* [ASSIGNED TASK]:
Which lines of the records below contain the string "complex"? Report each of them.

* [THE DATA]:
{"formula": "TiAl7", "sg": "Fm-3m", "case": "neutral Al-on-Ti antisite, 32-atom cell", "xc": "LDA", "average DOS within approximately ±0.4 eV of the Fermi level [states/eV per atom]": 0.541}
{"formula": "antiperovskite Ni3InN", "case": "P_N defect, 25% P doping", "xc": "r²SCAN-L", "average DOS within approximately ±0.4 eV of the Fermi level [states/eV per atom]": 0.450}
{"formula": "YbHg2", "sg": "P6/mmm", "xc": "PBEsol", "frequency of the lowest Γ-point optical mode (negative values denote imaginary frequencies) [cm-1]": 46.43}
{"formula": "Ti3Ru2", "sg": "P4/mmm", "xc": "r²SCAN+rVV10", "ΔHf [eV atom⁻¹]": -0.67}
{"formula": "AgNCO", "sg": "R-3", "case": "In substituting for Ag, 1 in 6", "xc": "vdW-DF-cx", "remark": "doubtful: it includes the strain energy of another functional's geometry", "ΔE_sub [eV]": 0.09}
{"formula": "Nb3Mo3AgAl", "sg": "R3", "case": "Nb_Mo× defect, supercell size: 32 atoms, reference: pure elements", "xc": "r2SCAN", "formation energy [eV]": -0.03}
{"formula": "FeRhNi2(1 0 0) slab", "sg": "I4/mmm", "case": "3.6 Å slab", "xc": "r2SCAN", "computed band gap [eV]": 0.00}
{"formula": "SrGeF6", "sg": "Fm-3m", "case": "(110) surface, 11.9 Å film", "xc": "r²SCAN+SOC", "computed lowest direct bandgap [eV]": 5.802}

Simulation summary

According to r²SCAN, rhombohedral LiCa3SbO6 (space group R-3c) has a net magnetic moment of 0.00 μB/atom.
According to r²SCAN, trigonal Na2HfSb2 (space group P-3m1) has a net magnetic moment of 0.00 μB/atom.
According to r2SCAN+rVV10, orthorhombic K2Te3 (space group Immm) has a net magnetic moment of 0.00 μB/atom.
At the r²SCAN level, tetragonal Nb3B2 (space group P4/mbm) shows a net magnetic moment of 0.00 μB/atom.
At the r²SCAN level, rhombohedral Ra2PdZrO6 (space group R-3m) shows a net magnetic moment of 0.00 μB/atom.
According to r2SCAN+rVV10, cubic Ba2YPO6 (space group Fm-3m) has a net magnetic moment of 0.00 μB/atom.
At the r2SCAN+rVV10 level, orthorhombic LiBaLuSe3 (space group Cmcm) shows a net magnetic moment of 0.00 μB/atom.
According to r²SCAN, PtCuAl2 (space group Fm-3m) has a net magnetic moment of 0.00 μB/atom.
At the r²SCAN level, monoclinic Na2S2 (space group P21/c) shows a net magnetic moment of 0.00 μB/atom.
At the r²SCAN level, MoB (space group I41/amd) shows a net magnetic moment of 0.00 μB/atom.
At the r²SCAN level, rhombohedral BaSbO3Br (space group R-3) shows a net magnetic moment of 0.00 μB/atom.
At the r²SCAN level, triclinic Na3NbO4 (space group P1) shows a net magnetic moment of 0.00 μB/atom.
According to r²SCAN, TiPdSi (space group Pnma) has a net magnetic moment of 0.00 μB/atom.
According to r²SCAN, tetragonal KNi2Po2 (space group I4/mmm) (remark: the magnetic order is undecided) has a net magnetic moment of 0.00 μB/atom.
According to r²SCAN, rhombohedral Ca3Mg3W2O12 (space group R3) has a net magnetic moment of 0.00 μB/atom.
At the r²SCAN level, monoclinic ZrNbS6 (space group Pm) shows a net magnetic moment of 0.00 μB/atom.
At the GGA-PBEsol level, RaGaReN4 (space group I-4) shows a net magnetic moment of 0.00 μB/atom.
According to GGA-PBEsol, LuPaO4 (space group I41/amd) has a net magnetic moment of 0.00 μB/atom.
At the r²SCAN level, tetragonal SrCaPb4Sn2 (space group P4/mmm) shows a net magnetic moment of 0.00 μB/atom.
At the HSE06 level, rhombohedral AgScS2 (space group R-3m) shows a net magnetic moment of 0.00 μB/atom.
At the GGA-PBE level, tetragonal LaAuAl (space group I41md) shows a net magnetic moment of 0.00 μB/atom.
According to r2SCAN+rVV10, tetragonal InSbO4 (space group I41md) has a net magnetic moment of 0.00 μB/atom.
According to r²SCAN, orthorhombic SrCdS2 (space group Pnma) has a net magnetic moment of 0.00 μB/atom.
According to r²SCAN, triclinic AgP8I (space group P-1) has a net magnetic moment of 0.00 μB/atom.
{"compound": "SiHF₃* → SiF₃* + H* on Si/Ti-terminated Ti₅Si₃(0001)", "method": "RPBE//rev-vdW-DF2", "remark": "its magnetic state may differ from rev-vdW-DF2's; the program warned about an electronic state; the barrier may be too low, as DFT didn't follow the whole path; it probably has a faster way to split", "energy of the activated complex relative to the reactant in the gas phase [eV]": -0.75}
{"compound": "the reaction SiCl3CH3* → SiCl2CH3* + Cl* on Si-terminated MnP-type RhSi(011) (axes b < a < c)", "method": "RPBE//rev-vdW-DF2", "energy of the activated complex relative to the reactant in the gas phase [eV]": 1.49}
{"compound": "the reaction Al(CH3)3* → Al(CH3)2* + CH3* on Al/Ni-terminated NiAl(110) precovered with 22.4 Ni per nm²", "system": "0.94 nm² cell", "method": "rev-vdW-DF2", "remark": "this method missed its lab check on clean surfaces' barriers; the surface itself rearranges", "energy of the activated complex relative to the reactant in the gas phase [eV]": -2.12, "difference in gas-referenced transition-state energy between the covered and clean surfaces (covered − clean) [eV]": -1.33}
{"compound": "MoO₂Br₂* → MoOBr₂* + O* on Mo(110) precovered with 6.2 O/nm²", "system": "supercell area of 1.12 nm²", "method": "r2SCAN+rVV10//rev-vdW-DF2", "remark": "the same calculation in rev-vdW-DF2 missed its lab check on clean surfaces' barriers; the layer rearranges into a higher form than its reference, and a lower one may exist", "energy of the activated complex relative to the reactant in the gas phase [eV]": -4.21, "difference in gas-referenced transition-state energy between the covered and clean surfaces (covered − clean) [eV]": 1.50}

DFT results

Within r2SCAN meta-GGA, MgNb3N4 [Cmmm] is found to have a bulk modulus K of 284 GPa.

Ca₂RhZn₆ [P3̄m1] was studied in r2SCAN meta-GGA, where its bulk modulus K equals 71 GPa.

Mg2GeSiN4 [Pmn21] was studied in r²SCAN+rVV10, where its bulk modulus K equals 176 GPa.

Within r²SCAN+rVV10, Y₄S₅ [I4/m] is found to have a bulk modulus K of 80 GPa.

Within r2SCAN meta-GGA, Y₅Pt₂O₁₂ [C2/m] is found to have a bulk modulus K of 161 GPa.

VMo₂C₂ [R3̄m] was studied in r2SCAN meta-GGA, where its bulk modulus K equals 293 GPa.

TaMo₂O₆ [P4₂/mnm] was studied in r²SCAN+rVV10, where its bulk modulus K equals 235 GPa.

Within r2SCAN meta-GGA, CaPr₂BeO₅ [Pna2₁] is found to have a bulk modulus K of 153 GPa.

Within r2SCAN meta-GGA, Sc₂PtGe [Fm3̄m] is found to have a bulk modulus K of 117 GPa.

Within r2SCAN meta-GGA, HfTaAs [Pnma] is found to have a bulk modulus K of 180 GPa.

Ti4InAlN2 [Pmma] was studied in r2SCAN meta-GGA, where its bulk modulus K equals 160 GPa.

Within r²SCAN+rVV10, Mo₂TcSe₃I [P1̄] is found to have a bulk modulus K of 57 GPa.

LuScO₂ [R3̄m] was studied in r2SCAN meta-GGA, where its bulk modulus K equals 131 GPa.

Sc₃IrAg₂ [Cmmm] was studied in r2SCAN meta-GGA, where its bulk modulus K equals 108 GPa.

Within r²SCAN+U, KFeMo₂O₈ [P3̄m1] is found to have a bulk modulus K of 41 GPa.

Within r²SCAN+rVV10, SrCu2Sn2 [C2/m] is found to have a bulk modulus K of 66 GPa.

* [ANSWER BOX]:
{"compound": "SiHF₃* → SiF₃* + H* on Si/Ti-terminated Ti₅Si₃(0001)", "method": "RPBE//rev-vdW-DF2", "remark": "its magnetic state may differ from rev-vdW-DF2's; the program warned about an electronic state; the barrier may be too low, as DFT didn't follow the whole path; it probably has a faster way to split", "energy of the activated complex relative to the reactant in the gas phase [eV]": -0.75}
{"compound": "the reaction SiCl3CH3* → SiCl2CH3* + Cl* on Si-terminated MnP-type RhSi(011) (axes b < a < c)", "method": "RPBE//rev-vdW-DF2", "energy of the activated complex relative to the reactant in the gas phase [eV]": 1.49}
{"compound": "the reaction Al(CH3)3* → Al(CH3)2* + CH3* on Al/Ni-terminated NiAl(110) precovered with 22.4 Ni per nm²", "system": "0.94 nm² cell", "method": "rev-vdW-DF2", "remark": "this method missed its lab check on clean surfaces' barriers; the surface itself rearranges", "energy of the activated complex relative to the reactant in the gas phase [eV]": -2.12, "difference in gas-referenced transition-state energy between the covered and clean surfaces (covered − clean) [eV]": -1.33}
{"compound": "MoO₂Br₂* → MoOBr₂* + O* on Mo(110) precovered with 6.2 O/nm²", "system": "supercell area of 1.12 nm²", "method": "r2SCAN+rVV10//rev-vdW-DF2", "remark": "the same calculation in rev-vdW-DF2 missed its lab check on clean surfaces' barriers; the layer rearranges into a higher form than its reference, and a lower one may exist", "energy of the activated complex relative to the reactant in the gas phase [eV]": -4.21, "difference in gas-referenced transition-state energy between the covered and clean surfaces (covered − clean) [eV]": 1.50}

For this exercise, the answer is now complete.